-- Work to be completed --
Each line of the records below that includes "polarisation" adds one to the count; state the final count by itself.

:: Data to process ::

Computed values

1. WPd₆Zn in P4/mmm, #123, neutral Pd_Zn, 32-atom simulation cell: HSE06 density of states within about 0.4 eV of the Fermi energy 0.291 states/eV per atom
2. Zr2TiMo3N6 in P312: r²SCAN density of states within about 0.4 eV of the Fermi energy 0.338 states/eV per atom
3. Ca₃NiGa₃ in P1̄, #2: LDA density of states within about 0.4 eV of the Fermi energy 0.672 states/eV per atom
4. Nb4WAl in C2/m: r2SCAN-L density of states within about 0.4 eV of the Fermi energy 0.955 states/eV per atom
5. CoAlGe in P4/nmm, #129: HSE06 density of states within about 0.4 eV of the Fermi energy 0.426 states/eV per atom
6. Ag₃Cu₂Al₂ in R3m, #160, Rh_Cu (next to 6 Ag and 6 Cu), on 1 of 8 sublattice sites: rev-vdW-DF2 density of states within about 0.4 eV of the Fermi energy 0.323 states/eV per atom
7. YPt₂Al₃ in P3̄m1, #164: r2SCAN+SOC (remark: doubtful) density of states within about 0.4 eV of the Fermi energy 0.356 states/eV per atom
8. CaLaCo4P4 in P4/mmm, neutral Ca vacancy, 40-atom cell: r²SCAN density of states within about 0.4 eV of the Fermi energy 0.545 states/eV per atom, degree of spin polarisation around E_F 16.13 %, total spin magnetic moment of the cell 11.62 μB, largest local magnetic moment (spin contribution) 0.758 μB
9. Zr₃NbTe₈ in R3̄m, #166, Sb_Nb, on 1 of 4 sublattice sites: rev-vdW-DF2 density of states within about 0.4 eV of the Fermi energy 0.442 states/eV per atom
10. Pt2Pd4B in Fddd, Fe substituting for Pd, 1 in 16: BEEF-vdW density of states within about 0.4 eV of the Fermi energy 0.830 states/eV per atom, degree of spin polarisation around E_F -13.83 %, total spin magnetic moment of the cell 4.351 μB, largest local magnetic moment (spin contribution) 3.217 μB
11. Pt₃Ag in C2/m, #12, neutral Pt_Ag, 36-atom simulation cell: PBEsol (remark: doubtful: it relaxed to a cell whose proportions differ from the given one's by over 8%) density of states within about 0.4 eV of the Fermi energy 1.121 states/eV per atom
12. Ca₂IrPd₃Sn₄ in P4̄m2, #115, Bi_Sn (site 1 of 3), on 1 of 16 sublattice sites: HSE06 density of states within about 0.4 eV of the Fermi energy 0.381 states/eV per atom
13. CeS2 in P4/nmm: PBEsol density of states within about 0.4 eV of the Fermi energy 2.786 states/eV per atom
14. Pt₂Te₃ in C2/m, #12, Ga_Pt (next to 3 Pt and 3 Te), on 1 of 12 sublattice sites: r²SCAN density of states within about 0.4 eV of the Fermi energy 0.337 states/eV per atom
15. Ca₂RuZn₃ in R3̄m, #166, Li_Ca, on 1 of 8 sublattice sites: HSE06 density of states within about 0.4 eV of the Fermi energy 0.334 states/eV per atom
16. Ti₆PtSn in Pm3̄, #200: HISS density of states within about 0.4 eV of the Fermi energy 0.461 states/eV per atom
17. Hf₃Pd₃Zn₂ in P6₃/mcm, #193: PBEsol (remark: doubtful: the average over energy may be far from the value at the Fermi level itself, and can even change the other way) density of states within about 0.4 eV of the Fermi energy 0.636 states/eV per atom
18. Sc₆O₅ in C2/m, #12: HISS density of states within about 0.4 eV of the Fermi energy 0.396 states/eV per atom
19. Ni₈Au in I4/mmm, #139, neutral Au_Ni (next to 2 Au and 10 Ni), 27-atom simulation cell: r²SCAN density of states within about 0.4 eV of the Fermi energy 1.162 states/eV per atom, degree of spin polarisation around E_F -75.19 %, total spin magnetic moment of the cell 17.15 μB, largest local magnetic moment (spin contribution) 0.823 μB
20. RhNi3Ge4 in Pm, neutral Rh vacancy, 32-atom cell: rev-vdW-DF2 density of states within about 0.4 eV of the Fermi energy 0.339 states/eV per atom
21. L12 TiPt₃ in Pm3̄m, #221, Zr_Ti, on 1 of 8 sublattice sites: r2SCAN+SOC density of states within about 0.4 eV of the Fermi energy 0.581 states/eV per atom
22. Ca2AgGa6Sn in P-4m2, neutral Sn-on-Ca antisite, 30-atom cell: HSE06 density of states within about 0.4 eV of the Fermi energy 0.223 states/eV per atom
23. ScPtZn in P31m: PBEsol density of states within about 0.4 eV of the Fermi energy 0.668 states/eV per atom
24. SrPt₆Ga₄ in P6̄m2, #187, neutral V_Ga (9-fold site), 33-atom simulation cell: HISS density of states within about 0.4 eV of the Fermi energy 0.211 states/eV per atom
25. CaCo5Zn7 in C2, neutral Co vacancy (next to 3 Co and 7 Zn), 26-atom cell: HSE06 density of states within about 0.4 eV of the Fermi energy 0.262 states/eV per atom, degree of spin polarisation around E_F 10.16 %, total spin magnetic moment of the cell 14.87 μB, largest local magnetic moment (spin contribution) 2.092 μB
26. ZrNi₆Al in P4/mmm, #123: MS-PBEl density of states within about 0.4 eV of the Fermi energy 0.673 states/eV per atom
27. Ba₂CoTaO₆ in Fm3̄m, #225, Hf_Ta, on 1 of 4 sublattice sites: PBEsol density of states within about 0.4 eV of the Fermi energy 0.413 states/eV per atom, degree of spin polarisation around E_F -21.65 %, total spin magnetic moment of the cell 0.984 μB, largest local magnetic moment (spin contribution) 0.237 μB
28. Y₂AgCu₄Ga₃ in P4̄m2, #115, neutral Ga_Y, 30-atom simulation cell: LDA density of states within about 0.4 eV of the Fermi energy 0.497 states/eV per atom
29. YPd6Sb4 in P-6m2: r2SCAN+D3(BJ) density of states within about 0.4 eV of the Fermi energy 0.423 states/eV per atom
30. LaY5SbAs5 in P1: r²SCAN density of states within about 0.4 eV of the Fermi energy 0.099 states/eV per atom, energy of mixing ΔE_mix (reference states: LaY₅Sb₆ and LaY₅As₆, both in space group C2/m) 17.14 meV per atom
31. Fe₁₃Ga₃ in Amm2, #38, Ge_Ga (next to 12 Fe and 2 Ga), on 1 of 6 sublattice sites: r2SCAN+rVV10 density of states within about 0.4 eV of the Fermi energy 0.517 states/eV per atom, degree of spin polarisation around E_F -36.29 %, total spin magnetic moment of the cell 67.6 μB, largest local magnetic moment (spin contribution) 2.808 μB
32. Fe2NiAl3 in P4/mmm: AM05 density of states within about 0.4 eV of the Fermi energy 0.811 states/eV per atom, degree of spin polarisation around E_F -36.81 %, largest local magnetic moment (spin contribution) 0.481 μB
Simulation summary

Ge$_{3}$Hf$_{3}$N$_{8}$ (space group Imm2)
functional: mBJ
mean electron mass: 0.27 electron masses

Li$_{2}$HfWO$_{6}$ (space group R3), -4.5% uniaxial strain along [0001]
functional: PW91
remark: doubtful
mean electron mass: 1.17 electron masses

NaSbF$_{6}$ (space group Fm$\bar{3}$m), -0.8% uniaxial strain along [110]
functional: DFT-PBE
mean electron mass: 0.91 electron masses

SiO$_{2}$ (space group Imma)
functional: revPBE+D3(BJ)
mean electron mass: 0.61 electron masses
measured: SiO2 (amorphous): electron mass 0.5 m_e (film, tunnelling effective mass, thermally grown thin oxide, Fowler-Nordheim tunnelling)

WMoTe4, sheet, +1.2% biaxial strain in its plane
functional: DFT-PBE
mean electron mass: 0.39 electron masses

LuGaAl$_{2}$O$_{6}$ (space group R3), -1.2% biaxial strain in the (10-10) plane
functional: PBE+D3
mean electron mass: 0.36 electron masses

GaAlP2 (space group P3m1), at 1 GPa
functional: DFT-PBE
mean electron mass: 0.30 electron masses

GeSi$_{4}$C$_{5}$ (space group I$\bar{4}$m2)
functional: DFT-PBEsol
remark: doubtful
mean electron mass: 0.29 electron masses

cubic perovskite GeTiO$_{3}$
functional: mBJ
remark: doubtful
mean electron mass: 0.77 electron masses

wurtzite SnC, -0.75% biaxial strain in the (0001) plane
functional: GLLB-SC
mean electron mass: 0.09 electron masses

YSc$_{6}$InN$_{8}$ (space group C2/m), +0.8% uniaxial strain along [001]
functional: DFT-PBE
mean electron mass: 0.28 electron masses

ScGaO$_{3}$ (space group R32), at 4 GPa
functional: GLLB-SC
mean electron mass: 0.45 electron masses

In5S5Cl (space group P21/m), +0.75% biaxial strain in the (001) plane
functional: DFT-PBE
remark: doubtful: the k-points may have missed a band edge, or a crossing of bands
mean electron mass: 0.47 electron masses

HfO$_{2}$ (space group P4$_{2}$/nmc), +4.5% biaxial strain in the (001) plane
functional: DFT-r2SCAN
mean electron mass: 0.72 electron masses

AlInGa2S6 (aluminum indium gallium sulfide) (space group R3), +3.6% shear strain between [0001] and [1-100]
functional: DFT-PBEsol
mean electron mass: 0.11 electron masses

NaAsF$_{6}$ (space group R$\bar{3}$)
functional: DFT-r2SCAN
mean electron mass: 0.78 electron masses

Ga$_{2}$AlN$_{3}$ (space group P3m1), at 6 GPa
functional: PW91
mean electron mass: 0.25 electron masses

SnGeSi$_{2}$O$_{8}$ (space group Imm2)
functional: DFT-PBEsol
mean electron mass: 0.30 electron masses

SnGe$_{4}$STe$_{4}$ (space group R3m)
functional: rev-vdW-DF2
mean electron mass: 0.28 electron masses

WO3 (space group Pm-3m)
functional: vdW-DF-cx
remark: doubtful
mean electron mass: 0.22 electron masses
measured: WO3 (P21/c): electron mass 0.9 m_e (298 K, approximate value)

ZrTiN$_{2}$O (space group Cm), at 10 GPa
functional: DFT-PBEsol
mean electron mass: 1.12 electron masses

rock-salt PbSe
functional: DFT-PBE
mean electron mass: 0.13 electron masses
measured: electron mass 0.07 m_e (300 K)

In2Ga3P2As3 (space group Cm)
functional: DFT-PBEsol
mean electron mass: 0.03 electron masses

MgZnGa$_{4}$O$_{8}$ (space group F$\bar{4}$3m)
functional: mBJ
mean electron mass: 0.36 electron masses

BiCrO$_{3}$ (space group R32)
functional: PBE+U
mean electron mass: 1.29 electron masses

Mg$_{2}$CdZn$_{5}$O$_{8}$ (space group Cm), -1% biaxial strain in the (001) plane
functional: DFT (LDA)
mean electron mass: 0.21 electron masses

CdZn$_{4}$S$_{5}$ (space group R3m), -2.4% biaxial strain in the (10-10) plane
functional: DFT-PBEsol
mean electron mass: 0.16 electron masses

Ge$_{5}$SiN$_{8}$ (space group R$\bar{3}$m)
functional: rSCAN
mean electron mass: 0.39 electron masses

alpha-LiH$_{2}$N, -4.5% biaxial strain in the (110) plane
functional: DFT-PBEsol
mean electron mass: 0.55 electron masses

ScInSi$_{2}$O$_{7}$ (space group C2/c)
functional: DFT-PBEsol
mean electron mass: 0.46 electron masses

Cd$_{2}$HgZnS$_{4}$ (space group P3m1), -1.6% biaxial strain in the (0001) plane
functional: PBE+D3(BJ)
mean electron mass: 0.09 electron masses

PbSrTi2O6 (space group P4mm), on the lattice of BaSrTi2O6
functional: PBE+U
remark: doubtful
mean electron mass: 0.83 electron masses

:::

-- Output below --
7